§ **EXERCISE DETAILS**
In the entries below, which lines run from the one containing "Ti₈Al₂₄In₅Pd₃ intermetallic (P1)" to the one containing "monoclinic Cu6Fe2SnSe8 in"? Copy exactly those lines, ends included, and no others.

§ **DATASET EXTRACT**
Estimates, from a fitted model

Columns: ML-estimated band gap [electron-volts]; ML-estimated heat of formation [eV/at.]; ML-estimated incompressibility [GPa]; ML-estimated volume per atom V₀ [Å³]; ML-estimated thermal conductivity [W m⁻¹ K⁻¹]
CsGdCd₀.₉₇Hg₀.₀₃Se₃: 2.7 -1.55 25.8 31.5 0.76
copper(II) gallate: 2.7 -1.85 181 10.30 6.2
Fd-3m C0.92N0.08: 3.3 0.06 205 7.50 174
Sc₁.₉Fe₀.₁O₃: 4.1 -3.81 184 11.91 9.0
K3Sb0.3In1.7Cl9: 3.5 -1.70 15.3 28.5 0.71
La2GaCuS5: 2.1 -1.70 78 20.9 1.14
PPbClO₂: 3.8 -1.73 43.0 17.83 1.02
VIO: 1.7 -1.72 33.3 20.6 4.06
Ba₂CuAg₃S₅: 1.2 -1.00 51 22.7 0.402
SrHo₂Cd₂Sb₂As₂: 0.56 -0.94 52 26.8 1.07
K3Ga3Sn7S20: 2.6 -0.81 24.8 25.6 1.12
CuAuSeI: 1.4 -0.15 36.2 25.3 0.85
Mn₂CoO₄: 1.8 -1.85 172 10.64 5.2
K₆Ta₂.₁₇Nb₁.₈₃S₂₂: 1.9 -0.99 19.6 25.3 0.97
AsCCu₂H₄SbS₃: 1.8 -0.13 27.5 15.74 1.17
NbScTe₂O₈: 3.6 -2.22 59 13.79 1.36
LiBi3Se5: 0.37 -0.49 41.5 26.7 0.75
H₈C₂S₂I₃Br₀.₇₅Cl₀.₂₅N₄: 2.9 -0.12 10.5 17.24 1.21
Sr₂CuCd₂(SO)₂: 2.1 -1.72 68 18.15 2.03
DyLu3Se6: 1.6 -2.03 62 25.8 1.40
Ga₁.₈₈Cu₀.₁₂Se₂.₉: 1.9 -0.77 44.9 24.4 2.24
Na₂Cd₃(SeO₃)₄: 4.8 -1.30 43.3 14.82 1.38
Cr₂S₀.₃Se₂.₇: 0.77 -0.72 66 19.09 2.47
Be₂VP₂HO₉: 3.1 -2.57 73 10.39 3.74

{"formula": "GaAs0.75P0.25/In0.5Al0.3125Ga0.1875P on GaAs(001)", "xc": "ML-HSE06+SOC", "remark": "this method failed a lab check", "band offset VBM(GaAs0.75P0.25) − VBM(In0.5Al0.3125Ga0.1875P) [eV]": 0.58}
{"formula": "CdS/Ge0.90625Sn0.09375 on InAs0.375P0.625(001)", "xc": "ML-HSE06+SOC", "remark": "this method failed a lab check", "band offset VBM(CdS) − VBM(Ge0.90625Sn0.09375) [eV]": -1.91}
{"formula": "GaAs0.375Sb0.625/Al0.8125Ga0.1875As on GaAs(001)", "xc": "ML-HSE06+SOC", "remark": "this method failed a lab check", "band offset VBM(GaAs0.375Sb0.625) − VBM(Al0.8125Ga0.1875As) [eV]": 1.30}
{"formula": "InGaAs (In fraction 0.5625)/In0.5Al0.375Ga0.125As heterojunction, coherently strained to (001)-oriented Al0.5Ga0.5Sb", "xc": "ML-HSE06+SOC", "remark": "this method failed a lab check", "band offset VBM(In0.5625Ga0.4375As) − VBM(In0.5Al0.375Ga0.125As) [eV]": 0.17}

## P63/mmc Nb2AlC(0001) on Pm-3m KMgF3(100)
ML-r²SCAN+rVV10 results
remark: this method failed a lab check
work of interfacial separation: 0.79 J m-2

## MgCd3O4 in P-43m, (210) surface
ML-r²SCAN results
surface energy γ: 1.28 J m-2

## Ge/GaAs0.6875Sb0.3125 on GaAs(001)
ML-HSE06 + SOC results
remark: this method failed a lab check
Ec(GaAs0.6875Sb0.3125) - Ec(Ge): 0.05 eV

## Ca2AuGaN in P21/m
ML-HSE06 results
predicted electronic band gap: 0.00 eV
Rb<sub>2</sub>NiPu<sub>3</sub>O<sub>12</sub> (R-3m, rhombohedral) by ML-HSE -> static k value 12.4
Mg<sub>4</sub>HfN<sub>4</sub> (P-1, triclinic) by ML-r²SCAN -> static k value 13.0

Mg₁₃Al₂O₁₆ (R3̄m, rhombohedral), temperature: 300 K / ML-DFT (r2SCAN) / median mean free path (MFP) of heat-conducting phonons: 40 nm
monoclinic Ba3CuAu (C2/m, No. 12) was studied in ML-r2SCAN+rVV10, where its compression modulus equals 16.1 GPa. orthorhombic SrMg7SnHg7S17 (Cmm2, No. 35) was studied in ML-r²SCAN, where its compression modulus equals 55 GPa. Within ML-r²SCAN, tetragonal YRh4LaSi2 (P4/mmm, No. 123) is found to have a compression modulus of 140 GPa. Within ML-r2SCAN+D4, trigonal TaBAs (P-3m1, No. 164) is found to have a compression modulus of 85 GPa.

| Formula | Method | Remark | Unrelaxed work of separation [J/m²] |
|---|---|---|---|
| crystalline ZnNi electrode on a-ZrO₂, with 2 O/nm² at the interface | ML-r²SCAN | a learned potential made the glass | 2.14 |
| RhSb electrode on a-Al₂O₃ | ML-r²SCAN | a learned potential made the glass | 0.12 |
| HfSr electrode on a-ZrO₂ | ML-r²SCAN | a learned potential made the glass | 3.11 |
| crystalline PtTa electrode on a-HfO₂, with 2 O/nm² at the interface | ML-r²SCAN | a learned potential made the glass | 3.65 |
| Ni₃Au electrode on a-SiO₂ | ML-r²SCAN | a learned potential made the glass | 0.29 |
| OsRh electrode on a-ZrO₂ | ML-r²SCAN | a learned potential made the glass | 1.96 |
| crystalline TiZrC₂ electrode on a-ZrO₂, with 4.5 O/nm² at the interface | ML-r²SCAN | a learned potential made the glass | 4.19 |
| crystalline Zr₃Ti electrode on a-Al₂O₃ | ML-r²SCAN | a learned potential made the glass | 4.11 |
| TaZn electrode on a-Al₂O₃, with 2 O/nm² at the interface | ML-r²SCAN | a learned potential made the glass | 1.91 |
| Pt₃Hf electrode on a-Al₂O₃ | ML-r²SCAN | a learned potential made the glass | 1.68 |
| Mo₃Zn electrode on a-HfO₂ | ML-r²SCAN | a learned potential made the glass | 1.83 |
| AlAu electrode on a-HfSiO₄ | ML-r²SCAN | a learned potential made the glass | 1.12 |
| Y3Ag on amorphous SiO2 | ML-r²SCAN | a learned potential made the glass | 3.30 |
| crystalline WNb electrode on a-ZrO₂, with 4.5 O/nm² at the interface | ML-r²SCAN | a learned potential made the glass | 3.46 |
| Au₃Y electrode on a-HfO₂ | ML-r²SCAN | a learned potential made the glass | 2.11 |
| Sr₃Fe electrode on a-Al₂O₃ | ML-r²SCAN | a learned potential made the glass | 2.43 |
| largely disordered AlHf on amorphous HfO2 with 2 O/nm² between them | ML-r²SCAN | a learned potential made the glass | 3.27 |
| Ga electrode on a-Al₂O₃ | ML-r²SCAN | a learned potential made the glass | 0.68 |
| MgNi on amorphous SiO2 | ML-r²SCAN | a learned potential made the glass | 1.05 |
| crystalline Ta3NbC4 on amorphous HfO2 with 7 O/nm² between them | ML-r²SCAN | a learned potential made the glass | 2.61 |
| Mo₃Pt electrode on a-SiO₂ | ML-r²SCAN | a learned potential made the glass | 1.34 |
| crystalline Pd₃Zr electrode on a-HfO₂, with 4.5 O/nm² at the interface | ML-r²SCAN | a learned potential made the glass | 4.02 |
| crystalline Hf₃Bi electrode on a-HfO₂, with 2 O/nm² at the interface | ML-r²SCAN | a learned potential made the glass | 3.42 |
| crystalline Mo₃VC₄ electrode on a-HfSiO₄, with 2 O/nm² at the interface | ML-r²SCAN | a learned potential made the glass | 1.55 |
| Ir₃Ba electrode on a-SiO₂ | ML-r²SCAN | a learned potential made the glass | 1.35 |
| CuTa electrode on a-HfO₂, with 2 O/nm² at the interface | ML-r²SCAN | a learned potential made the glass | 2.95 |
| crystalline ScAl electrode on a-ZrO₂, with 4.5 O/nm² at the interface | ML-r²SCAN | a learned potential made the glass | 4.00 |
| Ca3La on amorphous SiO2 | ML-r²SCAN | a learned potential made the glass | 3.35 |
| TiY electrode on a-HfO₂, with 7 O/nm² at the interface | ML-r²SCAN | a learned potential made the glass | 3.47 |
| crystalline Pt3W on amorphous HfO2 | ML-r²SCAN | a learned potential made the glass | 2.41 |
| AlW electrode on a-HfSiO₄, with 7 O/nm² at the interface | ML-r²SCAN | a learned potential made the glass | 1.73 |
| largely disordered BeIr electrode on a-Al₂O₃, with 2 O/nm² at the interface | ML-r²SCAN | a learned potential made the glass | 2.78 |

Values estimated by a neural network for materials that may not exist:

La₈Mn₁₆Ir₂₁Pt₃ intermetallic (Cc)
functional: ML-r2SCAN
modulus of elasticity in shear: 66 GPa

Cd₅OSe₄ (I4̄m2)
functional: ML-GW (G₀W₀@r2SCAN)
estimated electronic band gap: 1.29 eV

Ti₈Al₂₄In₅Pd₃ intermetallic (P1)
functional: ML-r2SCAN
ΔEf: -0.36 eV atom⁻¹

ZrScY₂O₅N (P31m)
functional: ML-PBEsol
estimated electronic band gap: 2.62 eV

C₈H₁₂Ag₂FeN₄O₂S₂ (P2₁/c)
functional: ML-r2SCAN+rVV10
incompressibility: 21.2 GPa

BAsO₄ (I4̄)
functional: ML-r2SCAN+rVV10
static dielectric constant κ: 5.48

TiRh₃ contact on InAlP₂(110)
functional: ML-r2SCAN with HSE06 band edges
remark: this method failed a lab check
n-SBH: 1.08 eV

P42/mnm TaO2(100) on Fm-3m PbSe(110)
functional: ML-r2SCAN+rVV10
remark: this method failed a lab check
work of separation (WoS): 0.64 J/m^2

cubic vanadium dihydride (111)/cubic lead sulfide (110) Schottky contact
functional: ML-r2SCAN+rVV10 with HSE06 band edges
remark: this method failed a lab check
n-SBH: -0.32 eV

TaPt₆Ni intermetallic (P4/mmm)
functional: ML-r2SCAN
estimated electronic band gap: 0.00 eV

silver scandium fluoride Ag₅Sc₂F₁₂ (C2/m)
functional: ML-HSE06
estimated electronic band gap: 1.78 eV

ScGaBr4 (P21212)
functional: ML-HSE06
estimated electronic band gap: 2.99 eV

Ca₅Al₁₁Rh₂W₂ intermetallic (F4̄3m), (111) slab
functional: ML-r2SCAN
work function Φ: 3.11 eV

Hf₂SiAs₃(001) slab (P4̄m2)
functional: ML-r2SCAN
E_ads(S) from r2SCAN: -0.58 eV

Ni₅AuGa₄ intermetallic (P4/mmm), (111) slab
functional: ML-r2SCAN
E_surf: 1.42 J/m^2

Al₀.₈₁₂₅In₀.₁₈₇₅P/Al₀.₅₆₂₅Ga₀.₄₃₇₅P interface, coherently strained to (001)-oriented InP
functional: ML-HSE06+SOC
remark: this method failed a lab check
conduction band offset of Ga₀.₄₃₇₅Al₀.₅₆₂₅P with respect to In₀.₁₈₇₅Al₀.₈₁₂₅P: -0.04 eV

monoclinic Cu6Fe2SnSe8 in P2/c / ML-r2SCAN meta-GGA (remark: without LO-TO splitting) / highest zone-center phonon: 274 cm⁻¹
1L SnS supported on ZrC (100) / ML-r2SCAN+rVV10 with HSE06 band edges (remark: this method failed a lab check) / electron barrier: 1.19 eV
a-ZrO2 with a Rh3Zn overlayer, with 4.5 interfacial O atoms per nm² / ML-r2SCAN meta-GGA (remark: a learned potential made the glass; this method failed a lab check) / effective work function: 5.22 eV
tetragonal NaCaYCdF8 in I-4m2 / ML-r2SCAN meta-GGA / shear modulus: 35.7 GPa
P63/mmc Ti3AlC2(0001) on I41/a AgTcO4(001) / ML-r2SCAN+rVV10 with HSE06 band edges (remark: this method failed a lab check) / electron barrier: 0.16 eV
amorphous Sb73Y17Ta10 oxide / ML-r2SCAN meta-GGA (remark: a learned potential made the glass) / estimated gap with tail states: 2.79 eV
InAs0.375P0.625/GaSb grown on GaSb(110) / ML-HSE06 with spin–orbit coupling (remark: this method failed a lab check) / electron barrier from the first layer into the second: 0.77 eV
orthorhombic AgCd2BiS4 in Pmn21, neutral S vacancy, S-rich / ML-r2SCAN meta-GGA / formation energy: 1.97 eV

# Machine-learning estimates

compound & symmetry & system & method & remark & result \\
\hline
SrCuSeF & P4/nmm & (102) surface, from the bulk band edges & ML-HSE & - & IP 4.22 eV \\
Sc4NiPd3 & P4/mmm & - & ML-r²SCAN & - & modulus of elasticity in shear 41.4 GPa \\
Nb5Pd & Cmmm & - & ML-r²SCAN & - & room-temperature resistivity 24.0 μΩ-cm \\
Re3B4 & P-3m1 & - & ML-r²SCAN & - & bulk modulus K 358 GPa \\
junction between Mg0.125Cd0.125Zn0.75O and In0.1875Al0.6875Ga0.125N, strained to GaN (0001) & - & - & ML-HSE06 with spin–orbit coupling & this method failed a lab check & ΔEc (In0.1875Al0.6875Ga0.125N relative to Mg0.125Cd0.125Zn0.75O) 0.76 eV \\
Ti9H8Cl2O & P-1 & - & ML-HSE & - & estimated energy gap 0.00 eV \\
FeAl31Bi16N16 & C2 & - & ML-r²SCAN+rVV10 & - & modulus of elasticity in shear 42.1 GPa \\
InAlAs2(001)/RhO2 interface & - & - & ML-r²SCAN with HSE06 band edges & this method failed a lab check & n-type Schottky barrier height 1.08 eV \\
NbPO5 & Ima2 & - & ML-r²SCAN & without LO-TO splitting & highest-frequency Γ mode without LO–TO splitting 1170 cm^-1 \\
Cd4TeS3 & Pmn21 & (120) surface & ML-r²SCAN & - & surface energy σ 0.34 J/m^2 \\
ordered VCd0.5Hg0.5SCl5 & P-4m2 & - & ML-r²SCAN+U & - & estimated energy gap 1.55 eV \\
a-SiO2/(Sr,Ho)Ox/a-HfO2 (Sr:Ho = 50:50 in the interlayer) & - & - & ML-r²SCAN & a learned potential made the glass; this method failed a lab check; the HfO2 is largely crystalline & Vth change -0.799 V \\
Na(110) on a LaInO3(001) (orthorhombic perovskite type) substrate & - & - & ML-r²SCAN+rVV10 & this method failed a lab check & work of interfacial separation per unit area 1.07 J/m^2 \\
Ge5O(NO4)6 & R-3c & - & ML-r²SCAN+rVV10 & - & ΔEf -0.86 eV/atom \\
Fe4Ni2Pt & P2/m & - & ML-r²SCAN & - & plasma frequency ωp 5.70 eV \\
crystalline TaMnC2 on amorphous ZrO2 & - & - & ML-r²SCAN & a learned potential made the glass & work per unit area to separate the interface without relaxation 1.79 J/m^2 \\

§ **EXERCISE SOLUTION**
Ti₈Al₂₄In₅Pd₃ intermetallic (P1)
functional: ML-r2SCAN
ΔEf: -0.36 eV atom⁻¹

ZrScY₂O₅N (P31m)
functional: ML-PBEsol
estimated electronic band gap: 2.62 eV

C₈H₁₂Ag₂FeN₄O₂S₂ (P2₁/c)
functional: ML-r2SCAN+rVV10
incompressibility: 21.2 GPa

BAsO₄ (I4̄)
functional: ML-r2SCAN+rVV10
static dielectric constant κ: 5.48

TiRh₃ contact on InAlP₂(110)
functional: ML-r2SCAN with HSE06 band edges
remark: this method failed a lab check
n-SBH: 1.08 eV

P42/mnm TaO2(100) on Fm-3m PbSe(110)
functional: ML-r2SCAN+rVV10
remark: this method failed a lab check
work of separation (WoS): 0.64 J/m^2

cubic vanadium dihydride (111)/cubic lead sulfide (110) Schottky contact
functional: ML-r2SCAN+rVV10 with HSE06 band edges
remark: this method failed a lab check
n-SBH: -0.32 eV

TaPt₆Ni intermetallic (P4/mmm)
functional: ML-r2SCAN
estimated electronic band gap: 0.00 eV

silver scandium fluoride Ag₅Sc₂F₁₂ (C2/m)
functional: ML-HSE06
estimated electronic band gap: 1.78 eV

ScGaBr4 (P21212)
functional: ML-HSE06
estimated electronic band gap: 2.99 eV

Ca₅Al₁₁Rh₂W₂ intermetallic (F4̄3m), (111) slab
functional: ML-r2SCAN
work function Φ: 3.11 eV

Hf₂SiAs₃(001) slab (P4̄m2)
functional: ML-r2SCAN
E_ads(S) from r2SCAN: -0.58 eV

Ni₅AuGa₄ intermetallic (P4/mmm), (111) slab
functional: ML-r2SCAN
E_surf: 1.42 J/m^2

Al₀.₈₁₂₅In₀.₁₈₇₅P/Al₀.₅₆₂₅Ga₀.₄₃₇₅P interface, coherently strained to (001)-oriented InP
functional: ML-HSE06+SOC
remark: this method failed a lab check
conduction band offset of Ga₀.₄₃₇₅Al₀.₅₆₂₅P with respect to In₀.₁₈₇₅Al₀.₈₁₂₅P: -0.04 eV

monoclinic Cu6Fe2SnSe8 in P2/c / ML-r2SCAN meta-GGA (remark: without LO-TO splitting) / highest zone-center phonon: 274 cm⁻¹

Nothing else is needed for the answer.